TASK DIRECTIONS –
Scan the records for the string "doubtful" and copy every line that holds it.
============
Simulation summary

With PBE+D3(BJ), we obtain for S5SeSn3 in P3m1, no. 156 (+3% uniaxial strain along [0001]) a hole eff. mass (directional harmonic avg.) of 0.514 mₑ, an energy relative to the unstrained structure of 1.247 meV per atom and a uniaxial stress (tension positive) of 0.727 GPa.
Calculations on ordered Mg0.2Zn0.8O in P3m1, no. 156 with GGA-PBEsol yield a hole eff. mass (directional harmonic avg.) of 0.655 mₑ.
With r²SCAN, we obtain for Hf2O6Sn in P-3m1, no. 164 a hole eff. mass (directional harmonic avg.) of 0.965 mₑ.
With GLLB-SC, we obtain for N8Si3Zr3 in R-3m, no. 166 a hole eff. mass (directional harmonic avg.) of 0.725 mₑ.
Calculations on brannerite-type CdV2O6 in C2/m (+3% biaxial strain in the (010) plane, other dimensions held) with revPBE yield a hole eff. mass (directional harmonic avg.) of 1.353 mₑ.
Calculations on C5GeSi6 in P31m, no. 157 (-3% uniaxial strain along [11-20]) with LAK yield a hole eff. mass (directional harmonic avg.) of 0.529 mₑ.
With GGA-PBEsol, we obtain for CdHgMgSe3 in P3m1, no. 156 (remark: doubtful: the gap is so narrow that the bands may be inverted) a hole eff. mass (directional harmonic avg.) of 0.079 mₑ.
Calculations on LaO3Y in P3m1, no. 156 with DFT-LDA (remark: doubtful) yield a hole eff. mass (directional harmonic avg.) of 1.057 mₑ.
First-principles data

1. Pd3In2S2 [R-3m]: HSE density of states within about 0.4 eV of the Fermi level 0.320 states/eV per atom
2. Pt2Pd2Ni5 [C2/m], (100) surface plane, 20.8 Å film: r²SCAN work function 4.65 eV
============
SOLUTION FOR THIS PROBLEM –
With GGA-PBEsol, we obtain for CdHgMgSe3 in P3m1, no. 156 (remark: doubtful: the gap is so narrow that the bands may be inverted) a hole eff. mass (directional harmonic avg.) of 0.079 mₑ.
Calculations on LaO3Y in P3m1, no. 156 with DFT-LDA (remark: doubtful) yield a hole eff. mass (directional harmonic avg.) of 1.057 mₑ.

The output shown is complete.